* _Task_
Please return all lines in the listing holding the word "directions".

=== Begin Enclosure ===

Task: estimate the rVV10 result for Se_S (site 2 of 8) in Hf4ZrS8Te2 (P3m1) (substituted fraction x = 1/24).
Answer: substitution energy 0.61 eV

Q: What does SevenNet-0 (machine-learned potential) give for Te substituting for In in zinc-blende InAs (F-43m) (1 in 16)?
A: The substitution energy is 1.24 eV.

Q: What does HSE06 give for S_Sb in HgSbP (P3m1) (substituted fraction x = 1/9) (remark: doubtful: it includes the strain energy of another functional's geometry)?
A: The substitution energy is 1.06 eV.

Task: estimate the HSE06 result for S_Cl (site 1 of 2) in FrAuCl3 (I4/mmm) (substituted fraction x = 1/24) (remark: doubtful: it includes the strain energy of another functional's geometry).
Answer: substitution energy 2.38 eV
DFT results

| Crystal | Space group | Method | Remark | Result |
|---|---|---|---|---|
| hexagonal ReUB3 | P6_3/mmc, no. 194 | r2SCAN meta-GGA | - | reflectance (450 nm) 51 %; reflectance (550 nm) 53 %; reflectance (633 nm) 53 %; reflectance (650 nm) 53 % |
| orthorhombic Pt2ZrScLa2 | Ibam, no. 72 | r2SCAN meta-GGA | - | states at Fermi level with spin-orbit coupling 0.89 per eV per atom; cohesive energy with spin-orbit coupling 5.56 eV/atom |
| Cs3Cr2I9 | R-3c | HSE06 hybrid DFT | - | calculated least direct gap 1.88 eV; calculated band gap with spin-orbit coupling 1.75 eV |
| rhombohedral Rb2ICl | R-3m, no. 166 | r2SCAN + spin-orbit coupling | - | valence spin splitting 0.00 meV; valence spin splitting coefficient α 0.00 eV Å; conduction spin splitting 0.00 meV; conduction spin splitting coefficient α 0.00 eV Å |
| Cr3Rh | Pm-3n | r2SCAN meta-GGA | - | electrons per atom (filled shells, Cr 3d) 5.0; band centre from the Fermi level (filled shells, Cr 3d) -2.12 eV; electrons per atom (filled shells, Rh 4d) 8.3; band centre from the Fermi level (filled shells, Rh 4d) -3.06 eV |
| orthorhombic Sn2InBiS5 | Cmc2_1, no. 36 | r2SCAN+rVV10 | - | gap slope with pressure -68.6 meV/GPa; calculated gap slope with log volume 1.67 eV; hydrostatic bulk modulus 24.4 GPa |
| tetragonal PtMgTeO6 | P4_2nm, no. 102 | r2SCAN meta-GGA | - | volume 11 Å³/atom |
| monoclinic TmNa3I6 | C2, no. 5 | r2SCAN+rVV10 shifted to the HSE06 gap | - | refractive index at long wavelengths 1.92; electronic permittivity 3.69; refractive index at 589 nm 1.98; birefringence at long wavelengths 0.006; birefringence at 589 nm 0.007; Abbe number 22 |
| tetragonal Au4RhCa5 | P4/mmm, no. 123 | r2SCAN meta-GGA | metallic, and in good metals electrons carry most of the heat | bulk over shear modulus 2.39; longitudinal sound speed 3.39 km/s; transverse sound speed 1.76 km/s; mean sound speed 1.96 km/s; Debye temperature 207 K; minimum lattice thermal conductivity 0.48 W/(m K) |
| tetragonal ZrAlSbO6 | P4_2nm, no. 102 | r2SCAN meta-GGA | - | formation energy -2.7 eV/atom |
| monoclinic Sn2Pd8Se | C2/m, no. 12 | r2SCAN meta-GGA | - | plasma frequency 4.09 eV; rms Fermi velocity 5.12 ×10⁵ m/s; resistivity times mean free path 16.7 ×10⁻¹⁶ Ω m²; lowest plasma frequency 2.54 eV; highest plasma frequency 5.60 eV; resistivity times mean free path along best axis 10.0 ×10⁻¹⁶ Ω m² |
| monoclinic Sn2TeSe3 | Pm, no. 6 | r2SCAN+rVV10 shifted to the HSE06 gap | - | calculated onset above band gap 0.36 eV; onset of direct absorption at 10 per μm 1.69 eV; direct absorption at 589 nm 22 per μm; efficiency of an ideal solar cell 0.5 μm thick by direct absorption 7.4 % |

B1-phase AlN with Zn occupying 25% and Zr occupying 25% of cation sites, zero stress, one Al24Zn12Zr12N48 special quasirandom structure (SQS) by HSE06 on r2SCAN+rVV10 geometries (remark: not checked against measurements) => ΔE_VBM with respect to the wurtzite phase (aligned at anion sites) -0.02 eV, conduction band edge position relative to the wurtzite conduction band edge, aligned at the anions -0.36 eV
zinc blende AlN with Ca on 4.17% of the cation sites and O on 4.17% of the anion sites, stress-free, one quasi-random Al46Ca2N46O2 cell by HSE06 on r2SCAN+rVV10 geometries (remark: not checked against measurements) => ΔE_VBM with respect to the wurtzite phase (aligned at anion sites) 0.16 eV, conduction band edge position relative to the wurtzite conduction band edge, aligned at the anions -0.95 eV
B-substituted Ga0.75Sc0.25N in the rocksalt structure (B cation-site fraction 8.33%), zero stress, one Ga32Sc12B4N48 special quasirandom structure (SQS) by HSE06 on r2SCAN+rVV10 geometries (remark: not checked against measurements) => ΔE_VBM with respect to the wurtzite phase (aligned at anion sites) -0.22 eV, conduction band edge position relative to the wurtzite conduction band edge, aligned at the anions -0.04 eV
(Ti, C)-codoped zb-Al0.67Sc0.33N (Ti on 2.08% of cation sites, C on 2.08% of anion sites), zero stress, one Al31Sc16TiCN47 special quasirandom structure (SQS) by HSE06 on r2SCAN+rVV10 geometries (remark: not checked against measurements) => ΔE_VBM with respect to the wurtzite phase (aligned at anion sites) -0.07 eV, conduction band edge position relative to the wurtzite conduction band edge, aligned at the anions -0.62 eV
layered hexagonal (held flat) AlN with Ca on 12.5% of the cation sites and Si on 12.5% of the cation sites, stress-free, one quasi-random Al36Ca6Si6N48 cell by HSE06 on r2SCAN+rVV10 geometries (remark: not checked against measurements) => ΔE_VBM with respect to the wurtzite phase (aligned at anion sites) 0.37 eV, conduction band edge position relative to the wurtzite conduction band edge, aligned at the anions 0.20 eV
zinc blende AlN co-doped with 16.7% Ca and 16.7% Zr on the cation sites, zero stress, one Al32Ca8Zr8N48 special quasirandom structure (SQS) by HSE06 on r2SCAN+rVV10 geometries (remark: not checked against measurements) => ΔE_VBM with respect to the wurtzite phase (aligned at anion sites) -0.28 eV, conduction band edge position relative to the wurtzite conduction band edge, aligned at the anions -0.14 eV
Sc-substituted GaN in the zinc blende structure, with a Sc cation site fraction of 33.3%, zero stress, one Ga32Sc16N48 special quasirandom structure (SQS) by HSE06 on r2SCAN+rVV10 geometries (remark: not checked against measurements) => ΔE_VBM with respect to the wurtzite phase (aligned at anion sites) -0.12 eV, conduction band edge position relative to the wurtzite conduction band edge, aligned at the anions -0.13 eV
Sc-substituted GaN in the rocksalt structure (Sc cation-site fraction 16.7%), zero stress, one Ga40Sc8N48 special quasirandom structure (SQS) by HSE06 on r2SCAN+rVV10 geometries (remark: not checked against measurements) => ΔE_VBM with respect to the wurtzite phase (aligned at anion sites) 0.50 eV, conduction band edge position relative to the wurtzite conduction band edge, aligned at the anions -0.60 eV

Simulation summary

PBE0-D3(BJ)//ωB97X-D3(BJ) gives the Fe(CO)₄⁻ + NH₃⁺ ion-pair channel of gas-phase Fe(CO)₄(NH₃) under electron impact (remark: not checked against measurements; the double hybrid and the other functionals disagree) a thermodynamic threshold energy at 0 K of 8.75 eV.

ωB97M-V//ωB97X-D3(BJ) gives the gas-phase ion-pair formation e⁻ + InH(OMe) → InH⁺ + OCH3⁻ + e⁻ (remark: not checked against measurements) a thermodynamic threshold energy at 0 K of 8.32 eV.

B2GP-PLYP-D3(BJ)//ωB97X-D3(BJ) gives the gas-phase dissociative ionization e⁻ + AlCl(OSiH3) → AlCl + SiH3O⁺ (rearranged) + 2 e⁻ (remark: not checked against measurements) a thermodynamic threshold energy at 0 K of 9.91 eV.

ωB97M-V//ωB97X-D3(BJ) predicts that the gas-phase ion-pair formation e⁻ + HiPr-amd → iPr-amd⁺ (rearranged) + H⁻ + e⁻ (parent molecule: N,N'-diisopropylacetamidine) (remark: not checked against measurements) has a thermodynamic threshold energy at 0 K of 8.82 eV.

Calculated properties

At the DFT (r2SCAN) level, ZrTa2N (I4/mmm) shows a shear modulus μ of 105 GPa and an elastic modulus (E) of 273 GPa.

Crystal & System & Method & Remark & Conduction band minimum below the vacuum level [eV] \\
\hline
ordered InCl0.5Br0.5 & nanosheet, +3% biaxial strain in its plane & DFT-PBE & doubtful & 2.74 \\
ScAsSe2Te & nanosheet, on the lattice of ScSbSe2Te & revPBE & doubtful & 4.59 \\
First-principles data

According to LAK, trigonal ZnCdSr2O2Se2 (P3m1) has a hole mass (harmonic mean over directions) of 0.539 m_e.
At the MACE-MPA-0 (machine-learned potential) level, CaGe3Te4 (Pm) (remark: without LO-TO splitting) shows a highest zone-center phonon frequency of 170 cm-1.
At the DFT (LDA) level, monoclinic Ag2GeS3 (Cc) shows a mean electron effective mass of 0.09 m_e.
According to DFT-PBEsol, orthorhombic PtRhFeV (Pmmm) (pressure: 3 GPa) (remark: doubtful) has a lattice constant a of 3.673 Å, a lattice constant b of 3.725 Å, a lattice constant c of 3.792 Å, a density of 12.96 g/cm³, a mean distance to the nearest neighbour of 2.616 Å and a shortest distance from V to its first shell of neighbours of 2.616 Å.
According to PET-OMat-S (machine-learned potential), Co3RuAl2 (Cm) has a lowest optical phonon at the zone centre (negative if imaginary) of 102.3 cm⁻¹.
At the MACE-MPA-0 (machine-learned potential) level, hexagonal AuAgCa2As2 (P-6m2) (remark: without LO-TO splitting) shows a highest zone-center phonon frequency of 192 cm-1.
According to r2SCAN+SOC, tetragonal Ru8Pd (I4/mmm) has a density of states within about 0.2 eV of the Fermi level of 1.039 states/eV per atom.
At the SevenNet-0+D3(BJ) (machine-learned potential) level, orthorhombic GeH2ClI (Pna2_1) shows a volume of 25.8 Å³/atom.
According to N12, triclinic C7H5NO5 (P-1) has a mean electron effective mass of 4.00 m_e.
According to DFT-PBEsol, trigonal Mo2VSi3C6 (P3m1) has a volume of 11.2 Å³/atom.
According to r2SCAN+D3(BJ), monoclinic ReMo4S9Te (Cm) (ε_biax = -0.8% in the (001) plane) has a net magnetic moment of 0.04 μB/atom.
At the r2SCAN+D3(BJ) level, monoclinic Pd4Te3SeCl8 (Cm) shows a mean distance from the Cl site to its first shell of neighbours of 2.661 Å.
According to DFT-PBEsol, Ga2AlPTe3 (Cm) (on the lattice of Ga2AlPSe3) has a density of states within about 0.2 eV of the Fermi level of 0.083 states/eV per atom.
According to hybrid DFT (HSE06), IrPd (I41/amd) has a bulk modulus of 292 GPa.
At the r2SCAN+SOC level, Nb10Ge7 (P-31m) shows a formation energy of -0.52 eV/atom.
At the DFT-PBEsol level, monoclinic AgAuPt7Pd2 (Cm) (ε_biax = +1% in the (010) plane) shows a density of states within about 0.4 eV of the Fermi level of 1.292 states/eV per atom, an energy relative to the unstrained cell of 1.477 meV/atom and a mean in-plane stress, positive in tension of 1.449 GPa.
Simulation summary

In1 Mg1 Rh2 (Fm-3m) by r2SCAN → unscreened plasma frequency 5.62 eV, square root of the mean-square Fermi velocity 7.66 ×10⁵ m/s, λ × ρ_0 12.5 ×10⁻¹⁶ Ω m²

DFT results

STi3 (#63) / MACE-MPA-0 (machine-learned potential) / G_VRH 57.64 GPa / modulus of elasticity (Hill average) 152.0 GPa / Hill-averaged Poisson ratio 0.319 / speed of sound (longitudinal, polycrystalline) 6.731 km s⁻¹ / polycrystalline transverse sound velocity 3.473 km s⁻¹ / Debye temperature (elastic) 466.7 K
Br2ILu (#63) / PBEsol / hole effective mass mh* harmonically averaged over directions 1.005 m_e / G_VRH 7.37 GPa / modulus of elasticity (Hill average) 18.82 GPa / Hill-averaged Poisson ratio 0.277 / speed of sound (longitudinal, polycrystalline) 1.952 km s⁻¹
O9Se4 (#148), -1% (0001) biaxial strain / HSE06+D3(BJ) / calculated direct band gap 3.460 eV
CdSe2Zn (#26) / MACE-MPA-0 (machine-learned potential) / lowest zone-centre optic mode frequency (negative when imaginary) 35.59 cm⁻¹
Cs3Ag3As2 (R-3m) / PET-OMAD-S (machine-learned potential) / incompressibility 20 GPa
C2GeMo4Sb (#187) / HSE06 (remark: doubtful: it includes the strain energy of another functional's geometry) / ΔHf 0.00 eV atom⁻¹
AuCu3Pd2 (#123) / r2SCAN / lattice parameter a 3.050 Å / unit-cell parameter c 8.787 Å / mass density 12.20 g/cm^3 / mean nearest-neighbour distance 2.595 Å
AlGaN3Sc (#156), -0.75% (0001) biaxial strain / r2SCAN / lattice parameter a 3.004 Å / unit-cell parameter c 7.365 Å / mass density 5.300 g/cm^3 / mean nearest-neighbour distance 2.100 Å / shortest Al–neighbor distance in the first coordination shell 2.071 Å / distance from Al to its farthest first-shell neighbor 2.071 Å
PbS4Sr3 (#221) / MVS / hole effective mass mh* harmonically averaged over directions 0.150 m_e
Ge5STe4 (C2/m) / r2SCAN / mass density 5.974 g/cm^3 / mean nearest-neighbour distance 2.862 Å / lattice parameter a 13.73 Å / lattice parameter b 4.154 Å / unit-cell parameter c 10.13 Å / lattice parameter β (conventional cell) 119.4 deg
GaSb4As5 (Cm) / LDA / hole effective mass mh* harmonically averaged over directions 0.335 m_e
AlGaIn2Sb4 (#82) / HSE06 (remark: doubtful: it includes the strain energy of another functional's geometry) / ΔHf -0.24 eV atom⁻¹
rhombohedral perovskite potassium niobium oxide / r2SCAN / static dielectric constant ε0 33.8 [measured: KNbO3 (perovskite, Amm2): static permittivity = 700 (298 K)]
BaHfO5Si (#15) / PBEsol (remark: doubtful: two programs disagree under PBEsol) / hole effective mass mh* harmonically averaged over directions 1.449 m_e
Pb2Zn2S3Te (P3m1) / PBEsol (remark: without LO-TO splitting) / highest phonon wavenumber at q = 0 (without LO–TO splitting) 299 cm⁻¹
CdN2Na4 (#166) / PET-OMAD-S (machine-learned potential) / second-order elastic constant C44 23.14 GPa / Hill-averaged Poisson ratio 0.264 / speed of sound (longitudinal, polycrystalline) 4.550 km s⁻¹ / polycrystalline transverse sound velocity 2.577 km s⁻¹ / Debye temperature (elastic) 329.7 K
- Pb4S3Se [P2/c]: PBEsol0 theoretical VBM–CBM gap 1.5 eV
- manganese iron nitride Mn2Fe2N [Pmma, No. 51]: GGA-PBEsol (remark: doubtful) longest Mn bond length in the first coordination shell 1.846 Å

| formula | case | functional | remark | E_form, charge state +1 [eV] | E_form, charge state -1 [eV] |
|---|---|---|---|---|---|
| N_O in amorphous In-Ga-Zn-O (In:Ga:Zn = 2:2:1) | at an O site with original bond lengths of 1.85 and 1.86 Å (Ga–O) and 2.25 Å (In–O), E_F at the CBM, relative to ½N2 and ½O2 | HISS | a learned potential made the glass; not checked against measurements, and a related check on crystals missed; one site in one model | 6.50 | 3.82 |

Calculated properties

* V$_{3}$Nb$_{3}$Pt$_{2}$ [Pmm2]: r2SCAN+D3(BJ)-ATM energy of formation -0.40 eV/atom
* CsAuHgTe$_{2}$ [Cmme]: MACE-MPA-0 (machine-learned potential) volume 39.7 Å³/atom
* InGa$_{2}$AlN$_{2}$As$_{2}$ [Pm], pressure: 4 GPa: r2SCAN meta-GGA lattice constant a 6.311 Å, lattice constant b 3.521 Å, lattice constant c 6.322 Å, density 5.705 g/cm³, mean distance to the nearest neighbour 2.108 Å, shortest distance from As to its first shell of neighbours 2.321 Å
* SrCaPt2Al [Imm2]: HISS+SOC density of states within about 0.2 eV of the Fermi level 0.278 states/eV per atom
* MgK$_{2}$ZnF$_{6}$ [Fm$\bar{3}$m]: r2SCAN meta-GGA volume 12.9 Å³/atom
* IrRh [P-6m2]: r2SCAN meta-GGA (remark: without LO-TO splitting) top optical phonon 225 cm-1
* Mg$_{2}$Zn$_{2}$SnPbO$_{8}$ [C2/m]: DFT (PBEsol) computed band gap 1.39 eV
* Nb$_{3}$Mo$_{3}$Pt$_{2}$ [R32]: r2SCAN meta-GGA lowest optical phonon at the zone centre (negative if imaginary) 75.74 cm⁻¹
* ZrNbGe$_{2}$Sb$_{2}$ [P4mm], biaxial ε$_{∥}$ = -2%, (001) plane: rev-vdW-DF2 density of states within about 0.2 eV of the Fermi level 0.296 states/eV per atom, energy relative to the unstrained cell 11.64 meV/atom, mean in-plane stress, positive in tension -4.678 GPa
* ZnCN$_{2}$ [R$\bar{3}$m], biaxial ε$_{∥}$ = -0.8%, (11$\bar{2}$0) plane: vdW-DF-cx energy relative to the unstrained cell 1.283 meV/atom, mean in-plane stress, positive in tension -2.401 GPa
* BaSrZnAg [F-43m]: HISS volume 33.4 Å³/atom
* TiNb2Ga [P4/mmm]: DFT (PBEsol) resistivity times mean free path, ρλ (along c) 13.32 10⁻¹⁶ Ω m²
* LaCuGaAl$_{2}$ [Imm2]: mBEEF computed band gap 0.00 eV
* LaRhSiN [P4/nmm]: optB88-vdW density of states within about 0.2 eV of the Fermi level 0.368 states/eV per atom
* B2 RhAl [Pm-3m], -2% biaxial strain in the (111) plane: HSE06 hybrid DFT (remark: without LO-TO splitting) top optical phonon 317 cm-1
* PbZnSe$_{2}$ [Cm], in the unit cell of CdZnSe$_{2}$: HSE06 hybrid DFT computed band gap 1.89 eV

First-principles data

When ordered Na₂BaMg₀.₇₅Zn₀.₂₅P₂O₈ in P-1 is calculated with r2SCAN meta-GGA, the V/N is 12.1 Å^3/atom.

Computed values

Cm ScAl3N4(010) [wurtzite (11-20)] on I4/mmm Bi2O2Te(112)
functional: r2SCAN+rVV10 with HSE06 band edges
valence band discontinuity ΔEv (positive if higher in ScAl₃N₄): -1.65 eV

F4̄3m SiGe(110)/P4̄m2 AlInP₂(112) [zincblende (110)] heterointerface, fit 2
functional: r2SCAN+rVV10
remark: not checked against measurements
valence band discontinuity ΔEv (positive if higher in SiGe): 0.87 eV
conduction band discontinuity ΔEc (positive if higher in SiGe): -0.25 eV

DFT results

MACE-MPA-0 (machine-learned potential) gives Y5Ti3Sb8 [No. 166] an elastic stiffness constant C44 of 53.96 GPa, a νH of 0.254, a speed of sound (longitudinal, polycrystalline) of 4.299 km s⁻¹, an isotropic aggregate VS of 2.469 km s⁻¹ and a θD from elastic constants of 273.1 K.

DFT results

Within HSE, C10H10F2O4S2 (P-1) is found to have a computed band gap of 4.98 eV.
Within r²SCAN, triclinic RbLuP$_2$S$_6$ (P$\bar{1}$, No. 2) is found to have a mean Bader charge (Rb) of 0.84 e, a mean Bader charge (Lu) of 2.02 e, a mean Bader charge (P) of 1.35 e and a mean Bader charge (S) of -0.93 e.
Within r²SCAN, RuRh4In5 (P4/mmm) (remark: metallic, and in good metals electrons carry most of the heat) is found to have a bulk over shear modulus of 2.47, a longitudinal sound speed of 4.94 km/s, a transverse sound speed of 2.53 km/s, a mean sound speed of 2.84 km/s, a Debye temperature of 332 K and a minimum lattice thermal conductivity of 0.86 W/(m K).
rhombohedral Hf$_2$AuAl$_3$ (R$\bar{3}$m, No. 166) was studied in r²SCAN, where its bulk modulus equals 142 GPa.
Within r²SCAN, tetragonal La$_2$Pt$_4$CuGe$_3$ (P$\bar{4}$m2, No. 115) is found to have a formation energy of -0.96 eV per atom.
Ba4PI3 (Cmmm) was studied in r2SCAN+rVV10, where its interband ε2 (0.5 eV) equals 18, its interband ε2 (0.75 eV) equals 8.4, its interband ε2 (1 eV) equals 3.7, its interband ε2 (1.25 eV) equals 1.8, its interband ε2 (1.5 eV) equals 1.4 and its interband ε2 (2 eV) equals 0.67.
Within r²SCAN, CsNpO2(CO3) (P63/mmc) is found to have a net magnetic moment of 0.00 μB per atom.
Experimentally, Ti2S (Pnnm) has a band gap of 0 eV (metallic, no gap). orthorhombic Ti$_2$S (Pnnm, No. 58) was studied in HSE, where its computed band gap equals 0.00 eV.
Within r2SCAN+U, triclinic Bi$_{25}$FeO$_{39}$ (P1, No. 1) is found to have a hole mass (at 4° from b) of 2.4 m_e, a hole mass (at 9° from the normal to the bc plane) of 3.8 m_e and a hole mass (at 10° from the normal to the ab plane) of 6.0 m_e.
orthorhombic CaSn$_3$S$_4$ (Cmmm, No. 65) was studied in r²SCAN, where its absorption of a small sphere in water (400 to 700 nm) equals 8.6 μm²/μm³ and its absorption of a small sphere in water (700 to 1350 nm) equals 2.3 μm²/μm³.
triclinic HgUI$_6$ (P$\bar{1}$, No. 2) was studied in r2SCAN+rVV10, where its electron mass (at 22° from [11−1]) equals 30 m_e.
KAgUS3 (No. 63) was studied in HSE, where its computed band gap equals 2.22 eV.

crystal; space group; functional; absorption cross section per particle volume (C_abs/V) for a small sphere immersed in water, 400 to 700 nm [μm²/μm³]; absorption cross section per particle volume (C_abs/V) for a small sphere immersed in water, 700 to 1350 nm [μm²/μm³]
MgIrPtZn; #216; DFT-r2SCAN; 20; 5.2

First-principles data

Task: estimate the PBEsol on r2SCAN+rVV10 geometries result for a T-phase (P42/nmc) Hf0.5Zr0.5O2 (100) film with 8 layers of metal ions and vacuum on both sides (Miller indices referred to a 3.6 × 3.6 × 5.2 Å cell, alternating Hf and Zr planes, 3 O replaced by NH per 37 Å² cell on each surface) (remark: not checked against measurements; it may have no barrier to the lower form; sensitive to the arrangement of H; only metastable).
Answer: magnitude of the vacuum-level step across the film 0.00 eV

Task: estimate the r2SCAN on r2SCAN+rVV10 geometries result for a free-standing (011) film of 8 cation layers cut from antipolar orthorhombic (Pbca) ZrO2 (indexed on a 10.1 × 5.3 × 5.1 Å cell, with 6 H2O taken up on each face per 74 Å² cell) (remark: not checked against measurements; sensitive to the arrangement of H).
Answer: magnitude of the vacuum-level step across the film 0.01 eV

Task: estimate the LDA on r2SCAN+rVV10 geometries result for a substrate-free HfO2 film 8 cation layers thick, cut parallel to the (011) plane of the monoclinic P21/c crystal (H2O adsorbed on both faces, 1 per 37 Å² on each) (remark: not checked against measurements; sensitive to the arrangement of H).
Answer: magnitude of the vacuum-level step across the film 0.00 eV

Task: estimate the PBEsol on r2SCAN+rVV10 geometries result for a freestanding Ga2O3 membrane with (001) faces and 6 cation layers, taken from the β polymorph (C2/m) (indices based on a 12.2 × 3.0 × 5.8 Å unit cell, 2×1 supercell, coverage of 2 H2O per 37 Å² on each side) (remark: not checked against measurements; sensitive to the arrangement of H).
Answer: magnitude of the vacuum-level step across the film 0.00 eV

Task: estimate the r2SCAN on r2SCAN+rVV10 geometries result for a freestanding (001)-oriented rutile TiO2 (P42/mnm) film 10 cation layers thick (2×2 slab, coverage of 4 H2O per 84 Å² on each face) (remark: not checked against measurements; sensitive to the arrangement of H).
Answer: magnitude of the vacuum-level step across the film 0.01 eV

=== End Enclosure ===

* _Output_
According to LAK, trigonal ZnCdSr2O2Se2 (P3m1) has a hole mass (harmonic mean over directions) of 0.539 m_e.
Br2ILu (#63) / PBEsol / hole effective mass mh* harmonically averaged over directions 1.005 m_e / G_VRH 7.37 GPa / modulus of elasticity (Hill average) 18.82 GPa / Hill-averaged Poisson ratio 0.277 / speed of sound (longitudinal, polycrystalline) 1.952 km s⁻¹
PbS4Sr3 (#221) / MVS / hole effective mass mh* harmonically averaged over directions 0.150 m_e
GaSb4As5 (Cm) / LDA / hole effective mass mh* harmonically averaged over directions 0.335 m_e
BaHfO5Si (#15) / PBEsol (remark: doubtful: two programs disagree under PBEsol) / hole effective mass mh* harmonically averaged over directions 1.449 m_e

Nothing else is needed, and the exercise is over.